**Task brief**
Once you reach the line containing "gaseous (allyl)(cyclopentadienyl)palladium (PdCp(allyl));" in the entries below, write out that line and each one after it down to the line containing "monoclinic HfO₂; -;", exactly and with nothing added.

**Provided material**
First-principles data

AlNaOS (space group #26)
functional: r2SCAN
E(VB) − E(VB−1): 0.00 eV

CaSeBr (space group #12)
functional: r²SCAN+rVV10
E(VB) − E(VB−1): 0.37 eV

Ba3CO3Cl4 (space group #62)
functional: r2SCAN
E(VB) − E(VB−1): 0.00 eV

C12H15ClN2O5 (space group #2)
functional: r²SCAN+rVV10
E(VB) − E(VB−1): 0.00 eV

...

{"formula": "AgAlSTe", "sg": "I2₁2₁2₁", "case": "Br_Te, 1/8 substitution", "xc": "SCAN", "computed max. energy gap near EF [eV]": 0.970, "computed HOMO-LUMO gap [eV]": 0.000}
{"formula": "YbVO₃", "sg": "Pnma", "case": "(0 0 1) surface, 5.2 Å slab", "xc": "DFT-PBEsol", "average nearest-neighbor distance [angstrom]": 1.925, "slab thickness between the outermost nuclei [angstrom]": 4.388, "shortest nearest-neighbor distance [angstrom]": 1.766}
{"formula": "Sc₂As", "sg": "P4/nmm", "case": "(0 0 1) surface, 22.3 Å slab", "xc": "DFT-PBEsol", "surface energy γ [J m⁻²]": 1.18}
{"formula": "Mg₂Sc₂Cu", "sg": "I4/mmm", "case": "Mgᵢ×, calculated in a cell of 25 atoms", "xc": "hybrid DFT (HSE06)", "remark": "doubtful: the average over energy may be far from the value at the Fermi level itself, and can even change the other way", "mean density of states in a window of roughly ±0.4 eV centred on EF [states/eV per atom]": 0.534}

--

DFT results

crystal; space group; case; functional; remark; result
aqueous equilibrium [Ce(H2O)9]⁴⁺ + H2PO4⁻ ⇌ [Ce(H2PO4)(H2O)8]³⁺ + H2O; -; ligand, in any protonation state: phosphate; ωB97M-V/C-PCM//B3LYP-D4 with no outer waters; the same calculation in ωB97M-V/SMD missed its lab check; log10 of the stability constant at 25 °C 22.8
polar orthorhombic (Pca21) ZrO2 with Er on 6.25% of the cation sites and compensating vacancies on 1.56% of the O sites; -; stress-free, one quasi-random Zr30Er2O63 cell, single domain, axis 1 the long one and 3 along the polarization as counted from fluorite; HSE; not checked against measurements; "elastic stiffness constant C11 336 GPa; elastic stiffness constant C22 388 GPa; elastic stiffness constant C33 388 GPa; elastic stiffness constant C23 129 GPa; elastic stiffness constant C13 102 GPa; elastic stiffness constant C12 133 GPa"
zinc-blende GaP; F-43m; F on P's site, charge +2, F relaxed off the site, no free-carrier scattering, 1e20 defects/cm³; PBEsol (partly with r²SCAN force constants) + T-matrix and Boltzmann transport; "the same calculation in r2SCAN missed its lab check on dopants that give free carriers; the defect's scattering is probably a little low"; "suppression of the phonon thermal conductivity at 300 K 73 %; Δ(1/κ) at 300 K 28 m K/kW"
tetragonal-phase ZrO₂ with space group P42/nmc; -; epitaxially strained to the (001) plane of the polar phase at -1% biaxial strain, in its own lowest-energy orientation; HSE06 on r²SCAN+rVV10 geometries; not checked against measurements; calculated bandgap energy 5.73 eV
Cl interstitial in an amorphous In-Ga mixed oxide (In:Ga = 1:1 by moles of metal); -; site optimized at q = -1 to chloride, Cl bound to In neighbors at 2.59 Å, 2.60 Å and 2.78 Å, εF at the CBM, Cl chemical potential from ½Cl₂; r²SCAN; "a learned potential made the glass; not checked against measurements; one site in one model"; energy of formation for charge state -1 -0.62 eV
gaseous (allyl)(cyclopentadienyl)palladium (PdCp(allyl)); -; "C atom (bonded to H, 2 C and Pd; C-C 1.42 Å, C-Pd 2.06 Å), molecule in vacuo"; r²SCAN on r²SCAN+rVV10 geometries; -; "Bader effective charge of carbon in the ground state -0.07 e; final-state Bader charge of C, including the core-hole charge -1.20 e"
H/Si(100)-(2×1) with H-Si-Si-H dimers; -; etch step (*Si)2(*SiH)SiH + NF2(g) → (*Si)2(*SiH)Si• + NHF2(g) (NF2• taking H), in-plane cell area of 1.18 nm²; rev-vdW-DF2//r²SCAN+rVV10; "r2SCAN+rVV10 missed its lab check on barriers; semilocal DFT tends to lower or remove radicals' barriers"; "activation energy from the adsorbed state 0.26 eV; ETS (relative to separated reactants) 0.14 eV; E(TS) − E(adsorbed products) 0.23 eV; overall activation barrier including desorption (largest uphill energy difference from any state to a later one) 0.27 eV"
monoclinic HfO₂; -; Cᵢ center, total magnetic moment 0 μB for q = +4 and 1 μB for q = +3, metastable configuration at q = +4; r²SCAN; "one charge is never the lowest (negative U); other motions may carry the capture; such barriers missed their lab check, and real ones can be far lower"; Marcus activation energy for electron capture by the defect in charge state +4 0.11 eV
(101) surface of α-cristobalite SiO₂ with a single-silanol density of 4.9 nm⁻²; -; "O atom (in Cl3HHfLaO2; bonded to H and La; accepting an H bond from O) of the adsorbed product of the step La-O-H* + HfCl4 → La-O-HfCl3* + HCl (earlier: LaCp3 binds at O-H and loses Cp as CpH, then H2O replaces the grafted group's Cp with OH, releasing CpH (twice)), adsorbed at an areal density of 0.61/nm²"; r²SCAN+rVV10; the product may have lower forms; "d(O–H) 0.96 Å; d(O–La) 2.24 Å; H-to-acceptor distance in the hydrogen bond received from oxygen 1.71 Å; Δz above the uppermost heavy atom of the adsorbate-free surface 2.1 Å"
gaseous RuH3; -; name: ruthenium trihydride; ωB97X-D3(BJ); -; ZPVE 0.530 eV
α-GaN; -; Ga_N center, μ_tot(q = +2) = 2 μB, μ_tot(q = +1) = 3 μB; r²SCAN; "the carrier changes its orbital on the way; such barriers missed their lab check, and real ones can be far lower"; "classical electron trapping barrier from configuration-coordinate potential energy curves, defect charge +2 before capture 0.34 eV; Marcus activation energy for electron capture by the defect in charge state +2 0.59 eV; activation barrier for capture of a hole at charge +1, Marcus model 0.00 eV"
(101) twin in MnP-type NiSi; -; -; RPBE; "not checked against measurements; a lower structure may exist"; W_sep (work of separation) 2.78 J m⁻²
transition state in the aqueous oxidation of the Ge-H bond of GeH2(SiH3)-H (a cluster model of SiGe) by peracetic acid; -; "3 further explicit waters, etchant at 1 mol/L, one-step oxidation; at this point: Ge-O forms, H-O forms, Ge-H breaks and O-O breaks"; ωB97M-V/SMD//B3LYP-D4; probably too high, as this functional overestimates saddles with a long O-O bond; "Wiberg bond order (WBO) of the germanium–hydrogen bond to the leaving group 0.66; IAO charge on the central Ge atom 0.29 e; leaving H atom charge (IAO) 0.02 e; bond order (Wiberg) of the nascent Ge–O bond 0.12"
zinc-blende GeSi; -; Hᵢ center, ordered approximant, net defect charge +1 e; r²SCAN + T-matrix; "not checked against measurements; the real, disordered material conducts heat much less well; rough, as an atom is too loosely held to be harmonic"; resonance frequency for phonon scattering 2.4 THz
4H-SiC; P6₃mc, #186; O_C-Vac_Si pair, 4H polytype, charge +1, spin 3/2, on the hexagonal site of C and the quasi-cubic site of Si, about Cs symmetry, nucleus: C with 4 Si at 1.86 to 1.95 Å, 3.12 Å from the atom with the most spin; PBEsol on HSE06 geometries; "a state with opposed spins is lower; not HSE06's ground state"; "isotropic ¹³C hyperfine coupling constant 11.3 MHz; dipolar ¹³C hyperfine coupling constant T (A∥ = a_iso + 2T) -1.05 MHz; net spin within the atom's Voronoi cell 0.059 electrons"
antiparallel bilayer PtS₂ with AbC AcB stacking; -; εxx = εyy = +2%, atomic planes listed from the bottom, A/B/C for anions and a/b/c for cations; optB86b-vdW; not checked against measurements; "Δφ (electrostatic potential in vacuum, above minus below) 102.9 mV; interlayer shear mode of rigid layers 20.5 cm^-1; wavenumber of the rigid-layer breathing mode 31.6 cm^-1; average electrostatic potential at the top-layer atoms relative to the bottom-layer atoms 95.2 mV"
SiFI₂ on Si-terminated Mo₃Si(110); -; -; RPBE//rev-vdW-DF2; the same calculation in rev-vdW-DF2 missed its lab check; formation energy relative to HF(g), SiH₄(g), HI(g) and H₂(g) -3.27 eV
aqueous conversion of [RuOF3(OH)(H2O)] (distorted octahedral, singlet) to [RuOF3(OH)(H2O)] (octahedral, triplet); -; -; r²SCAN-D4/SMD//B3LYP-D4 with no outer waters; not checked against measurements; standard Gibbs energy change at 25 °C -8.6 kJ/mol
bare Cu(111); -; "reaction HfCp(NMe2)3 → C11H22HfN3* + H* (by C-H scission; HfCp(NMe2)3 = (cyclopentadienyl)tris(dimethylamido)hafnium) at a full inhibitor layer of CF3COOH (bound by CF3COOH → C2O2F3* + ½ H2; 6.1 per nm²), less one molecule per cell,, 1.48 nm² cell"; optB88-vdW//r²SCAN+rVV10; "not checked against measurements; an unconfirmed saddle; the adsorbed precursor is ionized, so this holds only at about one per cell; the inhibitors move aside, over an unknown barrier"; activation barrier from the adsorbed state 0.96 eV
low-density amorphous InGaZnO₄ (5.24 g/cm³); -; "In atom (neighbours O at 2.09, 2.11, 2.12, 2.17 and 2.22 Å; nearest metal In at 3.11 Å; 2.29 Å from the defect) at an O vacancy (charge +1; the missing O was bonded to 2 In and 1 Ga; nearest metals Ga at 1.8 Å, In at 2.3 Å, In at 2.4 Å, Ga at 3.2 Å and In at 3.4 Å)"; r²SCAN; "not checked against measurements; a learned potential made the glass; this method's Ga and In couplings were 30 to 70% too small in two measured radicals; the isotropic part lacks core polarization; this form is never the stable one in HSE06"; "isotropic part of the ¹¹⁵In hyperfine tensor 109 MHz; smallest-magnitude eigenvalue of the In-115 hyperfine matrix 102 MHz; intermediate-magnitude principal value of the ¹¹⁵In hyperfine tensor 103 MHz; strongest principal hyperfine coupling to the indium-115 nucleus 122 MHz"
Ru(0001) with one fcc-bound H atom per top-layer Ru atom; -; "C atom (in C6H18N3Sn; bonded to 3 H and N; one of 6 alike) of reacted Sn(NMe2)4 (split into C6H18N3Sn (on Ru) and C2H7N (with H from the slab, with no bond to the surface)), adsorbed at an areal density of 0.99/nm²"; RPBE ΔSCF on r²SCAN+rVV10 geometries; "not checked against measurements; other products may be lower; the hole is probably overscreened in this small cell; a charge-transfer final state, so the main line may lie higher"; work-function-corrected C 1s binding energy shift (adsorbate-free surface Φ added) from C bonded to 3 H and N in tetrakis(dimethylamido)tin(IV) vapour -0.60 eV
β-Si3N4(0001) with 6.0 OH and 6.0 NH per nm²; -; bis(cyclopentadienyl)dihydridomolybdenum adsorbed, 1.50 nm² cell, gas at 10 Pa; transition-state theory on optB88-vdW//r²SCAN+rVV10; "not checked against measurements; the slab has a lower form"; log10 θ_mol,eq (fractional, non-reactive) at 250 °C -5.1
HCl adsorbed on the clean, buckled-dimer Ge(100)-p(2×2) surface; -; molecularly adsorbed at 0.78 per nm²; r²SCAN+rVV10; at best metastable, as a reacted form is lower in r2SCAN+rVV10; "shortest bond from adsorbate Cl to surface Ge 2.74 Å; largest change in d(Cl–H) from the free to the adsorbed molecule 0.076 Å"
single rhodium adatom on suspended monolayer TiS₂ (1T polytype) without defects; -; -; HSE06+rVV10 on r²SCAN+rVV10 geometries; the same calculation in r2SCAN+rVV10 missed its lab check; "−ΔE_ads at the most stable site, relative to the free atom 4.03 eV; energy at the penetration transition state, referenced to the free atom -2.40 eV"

**Answer below**
gaseous (allyl)(cyclopentadienyl)palladium (PdCp(allyl)); -; "C atom (bonded to H, 2 C and Pd; C-C 1.42 Å, C-Pd 2.06 Å), molecule in vacuo"; r²SCAN on r²SCAN+rVV10 geometries; -; "Bader effective charge of carbon in the ground state -0.07 e; final-state Bader charge of C, including the core-hole charge -1.20 e"
H/Si(100)-(2×1) with H-Si-Si-H dimers; -; etch step (*Si)2(*SiH)SiH + NF2(g) → (*Si)2(*SiH)Si• + NHF2(g) (NF2• taking H), in-plane cell area of 1.18 nm²; rev-vdW-DF2//r²SCAN+rVV10; "r2SCAN+rVV10 missed its lab check on barriers; semilocal DFT tends to lower or remove radicals' barriers"; "activation energy from the adsorbed state 0.26 eV; ETS (relative to separated reactants) 0.14 eV; E(TS) − E(adsorbed products) 0.23 eV; overall activation barrier including desorption (largest uphill energy difference from any state to a later one) 0.27 eV"
monoclinic HfO₂; -; Cᵢ center, total magnetic moment 0 μB for q = +4 and 1 μB for q = +3, metastable configuration at q = +4; r²SCAN; "one charge is never the lowest (negative U); other motions may carry the capture; such barriers missed their lab check, and real ones can be far lower"; Marcus activation energy for electron capture by the defect in charge state +4 0.11 eV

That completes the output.